• _TASK TO COMPLETE_: Give back an exact copy of the lines in the records below, from the line that has "Answer: work function φ 4.01 eV" through the line that has "A: The work function φ is 3.45 eV.", and nothing besides.

DATA FOR THIS EXERCISE START

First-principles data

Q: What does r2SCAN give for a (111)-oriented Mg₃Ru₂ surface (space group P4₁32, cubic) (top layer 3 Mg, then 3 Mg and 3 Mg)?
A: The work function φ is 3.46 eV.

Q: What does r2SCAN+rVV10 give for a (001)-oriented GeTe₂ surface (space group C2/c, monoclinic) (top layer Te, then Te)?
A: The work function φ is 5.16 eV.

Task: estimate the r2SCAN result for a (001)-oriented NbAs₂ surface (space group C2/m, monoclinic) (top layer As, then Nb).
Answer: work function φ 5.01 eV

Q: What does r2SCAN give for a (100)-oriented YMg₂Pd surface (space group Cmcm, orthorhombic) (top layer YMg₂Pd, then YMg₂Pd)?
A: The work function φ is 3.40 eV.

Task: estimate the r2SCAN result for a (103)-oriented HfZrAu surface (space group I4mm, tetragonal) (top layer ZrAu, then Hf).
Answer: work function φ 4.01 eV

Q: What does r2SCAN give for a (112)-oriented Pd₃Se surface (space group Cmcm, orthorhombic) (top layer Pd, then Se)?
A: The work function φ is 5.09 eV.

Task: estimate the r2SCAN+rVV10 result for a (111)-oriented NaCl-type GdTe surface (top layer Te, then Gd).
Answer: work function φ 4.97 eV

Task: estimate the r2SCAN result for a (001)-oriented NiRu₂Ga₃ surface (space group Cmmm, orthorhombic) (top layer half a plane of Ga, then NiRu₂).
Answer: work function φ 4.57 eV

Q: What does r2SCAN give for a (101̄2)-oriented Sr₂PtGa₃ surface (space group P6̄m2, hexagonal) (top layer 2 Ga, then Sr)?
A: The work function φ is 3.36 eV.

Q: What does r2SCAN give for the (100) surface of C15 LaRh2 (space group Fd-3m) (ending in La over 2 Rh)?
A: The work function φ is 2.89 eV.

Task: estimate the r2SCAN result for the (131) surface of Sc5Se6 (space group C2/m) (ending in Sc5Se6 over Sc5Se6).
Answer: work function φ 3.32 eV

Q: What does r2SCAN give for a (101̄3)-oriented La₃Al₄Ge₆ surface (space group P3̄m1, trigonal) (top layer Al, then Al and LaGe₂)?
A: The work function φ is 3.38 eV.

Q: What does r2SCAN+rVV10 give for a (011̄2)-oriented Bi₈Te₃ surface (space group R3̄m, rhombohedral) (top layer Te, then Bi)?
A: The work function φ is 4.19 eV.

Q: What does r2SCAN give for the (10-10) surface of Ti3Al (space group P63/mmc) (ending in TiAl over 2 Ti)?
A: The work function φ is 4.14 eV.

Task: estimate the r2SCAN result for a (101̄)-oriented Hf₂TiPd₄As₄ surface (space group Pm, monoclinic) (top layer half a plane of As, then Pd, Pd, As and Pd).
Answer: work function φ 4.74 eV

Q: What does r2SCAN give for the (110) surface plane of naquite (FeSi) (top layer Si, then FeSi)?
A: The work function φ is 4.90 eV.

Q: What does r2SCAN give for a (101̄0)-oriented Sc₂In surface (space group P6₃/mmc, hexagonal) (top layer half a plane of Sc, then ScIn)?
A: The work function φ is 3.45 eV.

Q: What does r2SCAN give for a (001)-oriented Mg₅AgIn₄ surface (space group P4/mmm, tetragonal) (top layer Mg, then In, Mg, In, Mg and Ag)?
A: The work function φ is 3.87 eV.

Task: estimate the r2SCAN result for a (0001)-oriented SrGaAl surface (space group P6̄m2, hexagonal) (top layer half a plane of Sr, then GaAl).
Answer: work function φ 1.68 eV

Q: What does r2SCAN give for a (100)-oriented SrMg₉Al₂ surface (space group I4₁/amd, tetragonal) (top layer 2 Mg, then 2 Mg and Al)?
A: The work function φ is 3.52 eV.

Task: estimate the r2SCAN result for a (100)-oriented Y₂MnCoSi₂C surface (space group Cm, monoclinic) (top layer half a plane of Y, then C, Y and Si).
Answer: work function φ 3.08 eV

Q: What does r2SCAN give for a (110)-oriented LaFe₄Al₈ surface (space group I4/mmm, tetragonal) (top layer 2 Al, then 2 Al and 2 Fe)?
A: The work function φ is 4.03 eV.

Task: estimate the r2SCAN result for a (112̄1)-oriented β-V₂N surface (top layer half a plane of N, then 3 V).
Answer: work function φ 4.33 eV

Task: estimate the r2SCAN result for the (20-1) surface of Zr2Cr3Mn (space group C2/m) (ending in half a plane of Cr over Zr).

DATA FOR THIS EXERCISE END

• _PROBLEM SOLUTION_:
Answer: work function φ 4.01 eV

Q: What does r2SCAN give for a (112)-oriented Pd₃Se surface (space group Cmcm, orthorhombic) (top layer Pd, then Se)?
A: The work function φ is 5.09 eV.

Task: estimate the r2SCAN+rVV10 result for a (111)-oriented NaCl-type GdTe surface (top layer Te, then Gd).
Answer: work function φ 4.97 eV

Task: estimate the r2SCAN result for a (001)-oriented NiRu₂Ga₃ surface (space group Cmmm, orthorhombic) (top layer half a plane of Ga, then NiRu₂).
Answer: work function φ 4.57 eV

Q: What does r2SCAN give for a (101̄2)-oriented Sr₂PtGa₃ surface (space group P6̄m2, hexagonal) (top layer 2 Ga, then Sr)?
A: The work function φ is 3.36 eV.

Q: What does r2SCAN give for the (100) surface of C15 LaRh2 (space group Fd-3m) (ending in La over 2 Rh)?
A: The work function φ is 2.89 eV.

Task: estimate the r2SCAN result for the (131) surface of Sc5Se6 (space group C2/m) (ending in Sc5Se6 over Sc5Se6).
Answer: work function φ 3.32 eV

Q: What does r2SCAN give for a (101̄3)-oriented La₃Al₄Ge₆ surface (space group P3̄m1, trigonal) (top layer Al, then Al and LaGe₂)?
A: The work function φ is 3.38 eV.

Q: What does r2SCAN+rVV10 give for a (011̄2)-oriented Bi₈Te₃ surface (space group R3̄m, rhombohedral) (top layer Te, then Bi)?
A: The work function φ is 4.19 eV.

Q: What does r2SCAN give for the (10-10) surface of Ti3Al (space group P63/mmc) (ending in TiAl over 2 Ti)?
A: The work function φ is 4.14 eV.

Task: estimate the r2SCAN result for a (101̄)-oriented Hf₂TiPd₄As₄ surface (space group Pm, monoclinic) (top layer half a plane of As, then Pd, Pd, As and Pd).
Answer: work function φ 4.74 eV

Q: What does r2SCAN give for the (110) surface plane of naquite (FeSi) (top layer Si, then FeSi)?
A: The work function φ is 4.90 eV.

Q: What does r2SCAN give for a (101̄0)-oriented Sc₂In surface (space group P6₃/mmc, hexagonal) (top layer half a plane of Sc, then ScIn)?
A: The work function φ is 3.45 eV.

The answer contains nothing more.